Exercise
For the data below, restate word for word only the lines from the line containing "ΔHf: -2.48 eV atom⁻¹" through the line containing "ML-r2SCAN with HSE06 band edges run on hexagonal", both ends included.

Material provided
*** Block opens ***
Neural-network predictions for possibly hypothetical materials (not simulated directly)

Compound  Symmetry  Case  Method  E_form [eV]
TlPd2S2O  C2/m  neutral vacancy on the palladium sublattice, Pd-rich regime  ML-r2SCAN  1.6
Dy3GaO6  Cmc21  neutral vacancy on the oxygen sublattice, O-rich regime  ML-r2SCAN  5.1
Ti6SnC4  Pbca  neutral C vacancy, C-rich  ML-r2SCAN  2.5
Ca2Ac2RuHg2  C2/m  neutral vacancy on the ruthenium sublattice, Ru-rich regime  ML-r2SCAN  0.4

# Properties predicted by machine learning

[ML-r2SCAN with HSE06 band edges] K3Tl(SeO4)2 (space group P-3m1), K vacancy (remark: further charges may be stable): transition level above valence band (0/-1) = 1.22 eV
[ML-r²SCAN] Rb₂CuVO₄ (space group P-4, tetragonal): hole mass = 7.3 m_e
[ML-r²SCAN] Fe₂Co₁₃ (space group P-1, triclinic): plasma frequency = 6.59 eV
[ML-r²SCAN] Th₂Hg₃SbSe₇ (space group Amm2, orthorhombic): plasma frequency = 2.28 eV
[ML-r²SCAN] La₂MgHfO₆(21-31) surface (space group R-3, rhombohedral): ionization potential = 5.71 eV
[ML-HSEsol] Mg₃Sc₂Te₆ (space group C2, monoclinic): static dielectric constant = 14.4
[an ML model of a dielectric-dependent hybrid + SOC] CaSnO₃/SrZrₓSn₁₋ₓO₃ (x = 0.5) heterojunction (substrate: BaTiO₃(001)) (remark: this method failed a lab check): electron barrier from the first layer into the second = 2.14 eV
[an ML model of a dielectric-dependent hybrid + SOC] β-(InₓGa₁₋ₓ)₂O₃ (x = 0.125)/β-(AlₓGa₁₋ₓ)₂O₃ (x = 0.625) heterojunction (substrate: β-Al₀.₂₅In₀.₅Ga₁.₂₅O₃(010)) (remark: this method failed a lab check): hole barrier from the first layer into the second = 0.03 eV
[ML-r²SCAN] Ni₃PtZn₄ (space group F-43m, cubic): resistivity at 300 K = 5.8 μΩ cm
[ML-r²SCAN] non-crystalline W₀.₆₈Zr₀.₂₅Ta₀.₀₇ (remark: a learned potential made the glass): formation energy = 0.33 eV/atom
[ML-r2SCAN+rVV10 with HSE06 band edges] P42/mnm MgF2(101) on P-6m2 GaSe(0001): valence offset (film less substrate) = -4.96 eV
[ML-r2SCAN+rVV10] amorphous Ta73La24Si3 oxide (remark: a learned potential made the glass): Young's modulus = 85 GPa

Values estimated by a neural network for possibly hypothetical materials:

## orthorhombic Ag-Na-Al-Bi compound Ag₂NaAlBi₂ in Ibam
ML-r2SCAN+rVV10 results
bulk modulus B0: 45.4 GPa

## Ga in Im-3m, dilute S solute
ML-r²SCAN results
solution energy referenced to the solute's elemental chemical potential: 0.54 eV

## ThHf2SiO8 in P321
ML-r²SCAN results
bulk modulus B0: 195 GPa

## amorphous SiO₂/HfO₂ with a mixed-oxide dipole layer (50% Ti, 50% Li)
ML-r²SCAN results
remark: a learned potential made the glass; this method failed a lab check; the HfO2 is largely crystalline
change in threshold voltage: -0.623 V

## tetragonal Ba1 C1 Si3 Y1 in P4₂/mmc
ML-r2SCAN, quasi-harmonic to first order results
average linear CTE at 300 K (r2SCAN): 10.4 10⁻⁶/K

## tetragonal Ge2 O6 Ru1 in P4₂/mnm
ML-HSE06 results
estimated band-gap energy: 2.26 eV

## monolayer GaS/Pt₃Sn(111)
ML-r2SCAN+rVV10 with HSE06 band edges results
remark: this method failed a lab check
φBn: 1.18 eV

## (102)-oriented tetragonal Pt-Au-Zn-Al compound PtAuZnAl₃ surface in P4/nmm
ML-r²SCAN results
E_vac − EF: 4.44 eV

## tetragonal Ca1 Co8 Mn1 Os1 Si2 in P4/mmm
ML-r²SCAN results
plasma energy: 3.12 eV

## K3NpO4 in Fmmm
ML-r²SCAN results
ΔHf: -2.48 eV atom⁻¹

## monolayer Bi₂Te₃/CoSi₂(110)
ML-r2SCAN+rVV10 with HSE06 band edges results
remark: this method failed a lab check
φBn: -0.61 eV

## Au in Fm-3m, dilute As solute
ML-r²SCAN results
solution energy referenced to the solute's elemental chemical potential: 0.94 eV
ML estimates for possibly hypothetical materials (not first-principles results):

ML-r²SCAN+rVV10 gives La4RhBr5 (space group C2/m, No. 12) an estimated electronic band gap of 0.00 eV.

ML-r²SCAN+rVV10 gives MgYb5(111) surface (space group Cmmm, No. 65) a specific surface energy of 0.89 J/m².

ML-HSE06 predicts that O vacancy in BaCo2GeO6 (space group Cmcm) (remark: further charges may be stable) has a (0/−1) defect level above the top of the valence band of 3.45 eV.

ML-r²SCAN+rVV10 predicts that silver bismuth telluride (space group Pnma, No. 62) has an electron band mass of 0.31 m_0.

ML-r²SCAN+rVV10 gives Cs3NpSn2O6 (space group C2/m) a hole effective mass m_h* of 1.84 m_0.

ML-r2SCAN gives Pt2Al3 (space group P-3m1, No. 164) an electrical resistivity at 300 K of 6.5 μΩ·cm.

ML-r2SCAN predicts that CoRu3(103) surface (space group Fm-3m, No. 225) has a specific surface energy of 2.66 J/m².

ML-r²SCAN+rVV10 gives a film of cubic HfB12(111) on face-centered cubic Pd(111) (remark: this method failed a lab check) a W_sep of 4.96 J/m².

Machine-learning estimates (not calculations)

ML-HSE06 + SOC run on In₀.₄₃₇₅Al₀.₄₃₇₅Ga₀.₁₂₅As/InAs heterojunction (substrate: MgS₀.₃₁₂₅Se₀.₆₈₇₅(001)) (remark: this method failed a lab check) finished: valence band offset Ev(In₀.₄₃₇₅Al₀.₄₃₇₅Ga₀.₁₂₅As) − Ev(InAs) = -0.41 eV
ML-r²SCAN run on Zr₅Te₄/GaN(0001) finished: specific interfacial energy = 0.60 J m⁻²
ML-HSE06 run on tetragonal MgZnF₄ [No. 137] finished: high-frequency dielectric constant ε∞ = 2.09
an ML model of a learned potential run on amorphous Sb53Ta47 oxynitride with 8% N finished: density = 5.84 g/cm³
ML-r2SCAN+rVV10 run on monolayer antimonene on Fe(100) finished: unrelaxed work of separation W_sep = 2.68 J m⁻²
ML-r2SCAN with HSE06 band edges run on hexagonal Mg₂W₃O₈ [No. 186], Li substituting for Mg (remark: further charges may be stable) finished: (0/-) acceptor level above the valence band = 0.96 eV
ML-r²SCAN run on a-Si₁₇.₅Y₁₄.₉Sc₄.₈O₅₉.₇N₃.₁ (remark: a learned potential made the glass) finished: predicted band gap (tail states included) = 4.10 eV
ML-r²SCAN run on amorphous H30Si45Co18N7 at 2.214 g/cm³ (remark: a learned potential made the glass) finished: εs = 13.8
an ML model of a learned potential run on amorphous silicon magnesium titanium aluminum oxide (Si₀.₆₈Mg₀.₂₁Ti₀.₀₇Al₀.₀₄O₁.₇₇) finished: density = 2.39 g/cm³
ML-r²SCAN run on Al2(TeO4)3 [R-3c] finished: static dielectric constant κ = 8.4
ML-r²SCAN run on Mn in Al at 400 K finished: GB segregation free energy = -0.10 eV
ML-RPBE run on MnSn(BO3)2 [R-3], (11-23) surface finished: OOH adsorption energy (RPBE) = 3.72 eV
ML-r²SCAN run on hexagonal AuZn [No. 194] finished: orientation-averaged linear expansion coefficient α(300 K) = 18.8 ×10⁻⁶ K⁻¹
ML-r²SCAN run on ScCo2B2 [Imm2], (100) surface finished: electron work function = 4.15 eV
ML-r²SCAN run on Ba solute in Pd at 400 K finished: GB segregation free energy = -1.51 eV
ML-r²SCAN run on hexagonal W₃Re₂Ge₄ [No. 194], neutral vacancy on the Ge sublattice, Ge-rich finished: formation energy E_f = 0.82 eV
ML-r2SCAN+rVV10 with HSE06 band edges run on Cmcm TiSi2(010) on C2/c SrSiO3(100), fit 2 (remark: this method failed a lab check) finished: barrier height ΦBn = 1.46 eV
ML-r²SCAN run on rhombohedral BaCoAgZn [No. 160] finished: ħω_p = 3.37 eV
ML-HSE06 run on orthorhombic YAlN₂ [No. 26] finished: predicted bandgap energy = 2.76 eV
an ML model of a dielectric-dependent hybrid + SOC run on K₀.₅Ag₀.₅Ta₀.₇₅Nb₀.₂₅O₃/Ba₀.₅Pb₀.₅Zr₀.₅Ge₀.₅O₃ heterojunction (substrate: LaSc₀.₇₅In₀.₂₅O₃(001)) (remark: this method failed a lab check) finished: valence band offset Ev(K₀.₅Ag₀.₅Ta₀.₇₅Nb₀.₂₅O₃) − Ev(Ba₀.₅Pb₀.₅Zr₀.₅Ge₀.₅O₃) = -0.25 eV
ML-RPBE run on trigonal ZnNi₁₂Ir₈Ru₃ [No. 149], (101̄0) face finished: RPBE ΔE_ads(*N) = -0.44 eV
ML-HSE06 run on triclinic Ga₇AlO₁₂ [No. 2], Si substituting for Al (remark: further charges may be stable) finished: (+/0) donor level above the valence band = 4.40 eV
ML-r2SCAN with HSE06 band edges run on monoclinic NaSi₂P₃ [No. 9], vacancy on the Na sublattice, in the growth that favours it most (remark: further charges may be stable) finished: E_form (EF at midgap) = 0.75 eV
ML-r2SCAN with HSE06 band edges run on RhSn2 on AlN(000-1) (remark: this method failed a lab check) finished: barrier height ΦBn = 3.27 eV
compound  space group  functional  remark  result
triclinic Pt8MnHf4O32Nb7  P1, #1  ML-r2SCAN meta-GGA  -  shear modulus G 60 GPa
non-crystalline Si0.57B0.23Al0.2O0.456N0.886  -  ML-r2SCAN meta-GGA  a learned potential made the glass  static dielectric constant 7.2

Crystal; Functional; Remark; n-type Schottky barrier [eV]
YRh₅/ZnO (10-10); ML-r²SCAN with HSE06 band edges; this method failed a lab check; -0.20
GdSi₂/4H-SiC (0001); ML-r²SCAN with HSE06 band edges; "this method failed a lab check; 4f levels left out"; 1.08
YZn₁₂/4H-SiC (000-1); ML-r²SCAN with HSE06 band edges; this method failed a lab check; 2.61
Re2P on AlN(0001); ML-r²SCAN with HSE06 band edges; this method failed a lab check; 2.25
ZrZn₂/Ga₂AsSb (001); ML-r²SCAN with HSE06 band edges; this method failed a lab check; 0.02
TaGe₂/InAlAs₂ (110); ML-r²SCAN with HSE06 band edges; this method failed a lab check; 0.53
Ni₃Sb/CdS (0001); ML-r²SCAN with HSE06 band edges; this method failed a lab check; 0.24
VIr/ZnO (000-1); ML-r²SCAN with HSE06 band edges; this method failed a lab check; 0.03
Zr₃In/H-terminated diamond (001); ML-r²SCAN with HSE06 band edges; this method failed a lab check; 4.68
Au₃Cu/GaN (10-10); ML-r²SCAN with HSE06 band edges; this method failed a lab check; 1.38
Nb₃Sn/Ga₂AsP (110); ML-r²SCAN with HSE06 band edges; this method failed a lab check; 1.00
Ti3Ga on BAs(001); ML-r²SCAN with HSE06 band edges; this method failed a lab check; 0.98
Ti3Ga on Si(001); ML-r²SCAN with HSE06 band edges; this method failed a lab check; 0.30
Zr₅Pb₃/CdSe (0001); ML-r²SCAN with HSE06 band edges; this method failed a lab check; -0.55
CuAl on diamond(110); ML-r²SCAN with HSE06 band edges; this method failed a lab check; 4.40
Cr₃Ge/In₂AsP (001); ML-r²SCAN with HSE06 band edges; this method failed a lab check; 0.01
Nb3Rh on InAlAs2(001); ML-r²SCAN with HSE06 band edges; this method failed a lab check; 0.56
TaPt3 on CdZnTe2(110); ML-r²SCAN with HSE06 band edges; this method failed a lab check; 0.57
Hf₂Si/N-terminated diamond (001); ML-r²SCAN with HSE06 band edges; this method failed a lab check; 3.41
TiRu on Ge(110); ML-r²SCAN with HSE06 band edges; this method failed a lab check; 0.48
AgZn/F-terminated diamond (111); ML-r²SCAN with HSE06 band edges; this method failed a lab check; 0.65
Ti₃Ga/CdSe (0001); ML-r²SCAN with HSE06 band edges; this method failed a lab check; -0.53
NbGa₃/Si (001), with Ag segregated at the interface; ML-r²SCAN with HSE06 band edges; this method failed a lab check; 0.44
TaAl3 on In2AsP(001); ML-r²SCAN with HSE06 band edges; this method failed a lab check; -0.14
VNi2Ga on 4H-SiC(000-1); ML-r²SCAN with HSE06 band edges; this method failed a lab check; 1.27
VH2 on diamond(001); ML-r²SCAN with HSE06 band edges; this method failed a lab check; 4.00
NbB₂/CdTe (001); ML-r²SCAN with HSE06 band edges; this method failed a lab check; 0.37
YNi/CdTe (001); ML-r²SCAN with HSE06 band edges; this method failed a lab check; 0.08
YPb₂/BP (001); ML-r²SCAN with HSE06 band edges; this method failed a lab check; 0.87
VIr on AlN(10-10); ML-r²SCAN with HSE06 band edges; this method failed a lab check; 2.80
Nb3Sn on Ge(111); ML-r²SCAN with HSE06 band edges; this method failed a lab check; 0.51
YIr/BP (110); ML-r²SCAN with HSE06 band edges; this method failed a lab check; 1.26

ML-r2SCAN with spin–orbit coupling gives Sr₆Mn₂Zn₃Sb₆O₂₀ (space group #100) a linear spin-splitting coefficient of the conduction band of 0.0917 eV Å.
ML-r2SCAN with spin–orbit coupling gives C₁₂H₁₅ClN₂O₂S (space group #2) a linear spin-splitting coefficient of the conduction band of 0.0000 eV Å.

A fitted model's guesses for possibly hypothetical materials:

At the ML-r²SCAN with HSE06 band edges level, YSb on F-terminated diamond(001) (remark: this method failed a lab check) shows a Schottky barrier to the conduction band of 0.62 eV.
*** Block closes ***
Reply to the exercise
ΔHf: -2.48 eV atom⁻¹

## monolayer Bi₂Te₃/CoSi₂(110)
ML-r2SCAN+rVV10 with HSE06 band edges results
remark: this method failed a lab check
φBn: -0.61 eV

## Au in Fm-3m, dilute As solute
ML-r²SCAN results
solution energy referenced to the solute's elemental chemical potential: 0.94 eV
ML estimates for possibly hypothetical materials (not first-principles results):

ML-r²SCAN+rVV10 gives La4RhBr5 (space group C2/m, No. 12) an estimated electronic band gap of 0.00 eV.

ML-r²SCAN+rVV10 gives MgYb5(111) surface (space group Cmmm, No. 65) a specific surface energy of 0.89 J/m².

ML-HSE06 predicts that O vacancy in BaCo2GeO6 (space group Cmcm) (remark: further charges may be stable) has a (0/−1) defect level above the top of the valence band of 3.45 eV.

ML-r²SCAN+rVV10 predicts that silver bismuth telluride (space group Pnma, No. 62) has an electron band mass of 0.31 m_0.

ML-r²SCAN+rVV10 gives Cs3NpSn2O6 (space group C2/m) a hole effective mass m_h* of 1.84 m_0.

ML-r2SCAN gives Pt2Al3 (space group P-3m1, No. 164) an electrical resistivity at 300 K of 6.5 μΩ·cm.

ML-r2SCAN predicts that CoRu3(103) surface (space group Fm-3m, No. 225) has a specific surface energy of 2.66 J/m².

ML-r²SCAN+rVV10 gives a film of cubic HfB12(111) on face-centered cubic Pd(111) (remark: this method failed a lab check) a W_sep of 4.96 J/m².

Machine-learning estimates (not calculations)

ML-HSE06 + SOC run on In₀.₄₃₇₅Al₀.₄₃₇₅Ga₀.₁₂₅As/InAs heterojunction (substrate: MgS₀.₃₁₂₅Se₀.₆₈₇₅(001)) (remark: this method failed a lab check) finished: valence band offset Ev(In₀.₄₃₇₅Al₀.₄₃₇₅Ga₀.₁₂₅As) − Ev(InAs) = -0.41 eV
ML-r²SCAN run on Zr₅Te₄/GaN(0001) finished: specific interfacial energy = 0.60 J m⁻²
ML-HSE06 run on tetragonal MgZnF₄ [No. 137] finished: high-frequency dielectric constant ε∞ = 2.09
an ML model of a learned potential run on amorphous Sb53Ta47 oxynitride with 8% N finished: density = 5.84 g/cm³
ML-r2SCAN+rVV10 run on monolayer antimonene on Fe(100) finished: unrelaxed work of separation W_sep = 2.68 J m⁻²
ML-r2SCAN with HSE06 band edges run on hexagonal Mg₂W₃O₈ [No. 186], Li substituting for Mg (remark: further charges may be stable) finished: (0/-) acceptor level above the valence band = 0.96 eV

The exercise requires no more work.